- [TASK] Instruction for the data below: set down exactly the lines from the line with "# Approximate values" to the line with "1, path: the easiest)?", inclusive, and no others.

=== Section Start ===

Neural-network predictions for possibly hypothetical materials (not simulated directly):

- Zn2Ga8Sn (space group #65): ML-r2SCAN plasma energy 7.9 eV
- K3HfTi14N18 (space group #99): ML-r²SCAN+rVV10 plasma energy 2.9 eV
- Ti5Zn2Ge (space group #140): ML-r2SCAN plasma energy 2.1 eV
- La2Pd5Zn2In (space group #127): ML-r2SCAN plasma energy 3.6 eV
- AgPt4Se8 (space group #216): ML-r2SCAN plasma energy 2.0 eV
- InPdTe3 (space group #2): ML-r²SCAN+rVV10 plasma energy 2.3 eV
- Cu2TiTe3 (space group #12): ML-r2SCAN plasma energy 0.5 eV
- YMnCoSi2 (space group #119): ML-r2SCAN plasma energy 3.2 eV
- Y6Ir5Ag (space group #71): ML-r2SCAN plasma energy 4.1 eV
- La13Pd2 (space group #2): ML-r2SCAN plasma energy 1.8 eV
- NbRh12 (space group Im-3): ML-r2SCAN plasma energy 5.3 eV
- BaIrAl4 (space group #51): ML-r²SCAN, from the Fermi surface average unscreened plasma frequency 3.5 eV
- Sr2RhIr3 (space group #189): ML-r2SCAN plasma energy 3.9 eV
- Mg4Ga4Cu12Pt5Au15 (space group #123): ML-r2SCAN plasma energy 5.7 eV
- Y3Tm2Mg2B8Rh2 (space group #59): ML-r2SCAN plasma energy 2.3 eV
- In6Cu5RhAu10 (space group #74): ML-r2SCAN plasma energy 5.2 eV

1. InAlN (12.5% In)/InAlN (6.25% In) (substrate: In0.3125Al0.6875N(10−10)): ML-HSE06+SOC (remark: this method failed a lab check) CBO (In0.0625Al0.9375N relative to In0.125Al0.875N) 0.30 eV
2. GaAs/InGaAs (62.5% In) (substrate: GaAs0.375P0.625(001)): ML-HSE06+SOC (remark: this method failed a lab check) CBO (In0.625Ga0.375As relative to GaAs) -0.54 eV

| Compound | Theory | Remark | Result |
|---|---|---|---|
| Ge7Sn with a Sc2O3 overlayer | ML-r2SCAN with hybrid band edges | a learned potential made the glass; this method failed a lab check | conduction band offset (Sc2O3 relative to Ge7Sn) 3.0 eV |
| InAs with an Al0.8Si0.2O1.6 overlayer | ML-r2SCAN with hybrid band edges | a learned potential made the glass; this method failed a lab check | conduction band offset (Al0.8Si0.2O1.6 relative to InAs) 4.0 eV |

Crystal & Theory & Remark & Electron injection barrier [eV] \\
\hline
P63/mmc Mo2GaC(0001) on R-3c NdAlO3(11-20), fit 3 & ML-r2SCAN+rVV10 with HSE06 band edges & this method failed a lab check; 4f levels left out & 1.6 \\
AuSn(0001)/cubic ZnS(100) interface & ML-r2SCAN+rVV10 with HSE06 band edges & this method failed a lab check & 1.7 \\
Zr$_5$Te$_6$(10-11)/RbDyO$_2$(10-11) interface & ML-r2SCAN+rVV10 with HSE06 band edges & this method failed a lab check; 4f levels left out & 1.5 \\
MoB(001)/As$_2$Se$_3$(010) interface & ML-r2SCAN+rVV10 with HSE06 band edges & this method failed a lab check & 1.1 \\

=== Section End ===
=== Section Start ===

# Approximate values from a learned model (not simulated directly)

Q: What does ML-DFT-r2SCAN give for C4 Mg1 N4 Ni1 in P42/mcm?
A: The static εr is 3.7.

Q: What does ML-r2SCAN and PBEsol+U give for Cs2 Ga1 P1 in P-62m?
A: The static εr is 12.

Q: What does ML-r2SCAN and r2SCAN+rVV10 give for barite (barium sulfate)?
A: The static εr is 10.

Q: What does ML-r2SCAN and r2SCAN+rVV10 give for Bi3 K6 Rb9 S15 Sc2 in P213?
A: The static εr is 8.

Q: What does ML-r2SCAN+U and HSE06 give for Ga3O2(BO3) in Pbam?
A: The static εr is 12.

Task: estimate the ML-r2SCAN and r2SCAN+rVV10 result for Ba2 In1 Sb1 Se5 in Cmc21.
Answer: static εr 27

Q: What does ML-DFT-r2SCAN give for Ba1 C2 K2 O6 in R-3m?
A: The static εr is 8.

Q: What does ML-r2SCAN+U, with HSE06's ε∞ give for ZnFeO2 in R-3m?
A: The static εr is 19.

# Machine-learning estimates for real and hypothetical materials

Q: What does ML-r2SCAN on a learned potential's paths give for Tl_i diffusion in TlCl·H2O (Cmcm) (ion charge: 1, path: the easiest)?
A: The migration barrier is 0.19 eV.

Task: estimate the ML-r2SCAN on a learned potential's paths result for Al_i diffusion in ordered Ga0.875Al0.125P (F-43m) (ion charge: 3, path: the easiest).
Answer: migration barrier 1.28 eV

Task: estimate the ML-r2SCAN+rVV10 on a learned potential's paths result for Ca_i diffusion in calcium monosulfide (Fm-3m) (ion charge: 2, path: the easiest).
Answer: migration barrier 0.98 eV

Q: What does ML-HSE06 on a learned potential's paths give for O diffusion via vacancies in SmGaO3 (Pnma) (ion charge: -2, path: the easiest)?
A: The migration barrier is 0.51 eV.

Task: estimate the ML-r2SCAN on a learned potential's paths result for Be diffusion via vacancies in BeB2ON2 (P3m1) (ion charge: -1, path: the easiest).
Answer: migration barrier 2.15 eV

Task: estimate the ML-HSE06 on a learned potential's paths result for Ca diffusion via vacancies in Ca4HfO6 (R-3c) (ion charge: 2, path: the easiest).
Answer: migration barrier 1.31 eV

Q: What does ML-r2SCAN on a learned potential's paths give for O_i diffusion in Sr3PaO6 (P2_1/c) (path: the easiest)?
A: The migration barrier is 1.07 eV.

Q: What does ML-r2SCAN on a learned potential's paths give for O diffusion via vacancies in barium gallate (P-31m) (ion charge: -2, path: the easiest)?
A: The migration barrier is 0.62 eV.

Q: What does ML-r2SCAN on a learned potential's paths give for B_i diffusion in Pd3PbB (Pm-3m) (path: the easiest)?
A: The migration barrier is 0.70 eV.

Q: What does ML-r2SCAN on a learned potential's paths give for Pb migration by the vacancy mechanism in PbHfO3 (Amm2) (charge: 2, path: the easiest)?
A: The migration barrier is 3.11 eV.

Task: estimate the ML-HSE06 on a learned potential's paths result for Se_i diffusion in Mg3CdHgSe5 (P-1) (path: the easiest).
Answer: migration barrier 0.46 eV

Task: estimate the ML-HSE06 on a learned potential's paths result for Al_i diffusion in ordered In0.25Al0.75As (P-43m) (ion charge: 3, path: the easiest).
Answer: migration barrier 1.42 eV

=== Section End ===

- [OUTPUT]
# Approximate values from a learned model (not simulated directly)

Q: What does ML-DFT-r2SCAN give for C4 Mg1 N4 Ni1 in P42/mcm?
A: The static εr is 3.7.

Q: What does ML-r2SCAN and PBEsol+U give for Cs2 Ga1 P1 in P-62m?
A: The static εr is 12.

Q: What does ML-r2SCAN and r2SCAN+rVV10 give for barite (barium sulfate)?
A: The static εr is 10.

Q: What does ML-r2SCAN and r2SCAN+rVV10 give for Bi3 K6 Rb9 S15 Sc2 in P213?
A: The static εr is 8.

Q: What does ML-r2SCAN+U and HSE06 give for Ga3O2(BO3) in Pbam?
A: The static εr is 12.

Task: estimate the ML-r2SCAN and r2SCAN+rVV10 result for Ba2 In1 Sb1 Se5 in Cmc21.
Answer: static εr 27

Q: What does ML-DFT-r2SCAN give for Ba1 C2 K2 O6 in R-3m?
A: The static εr is 8.

Q: What does ML-r2SCAN+U, with HSE06's ε∞ give for ZnFeO2 in R-3m?
A: The static εr is 19.

# Machine-learning estimates for real and hypothetical materials

Q: What does ML-r2SCAN on a learned potential's paths give for Tl_i diffusion in TlCl·H2O (Cmcm) (ion charge: 1, path: the easiest)?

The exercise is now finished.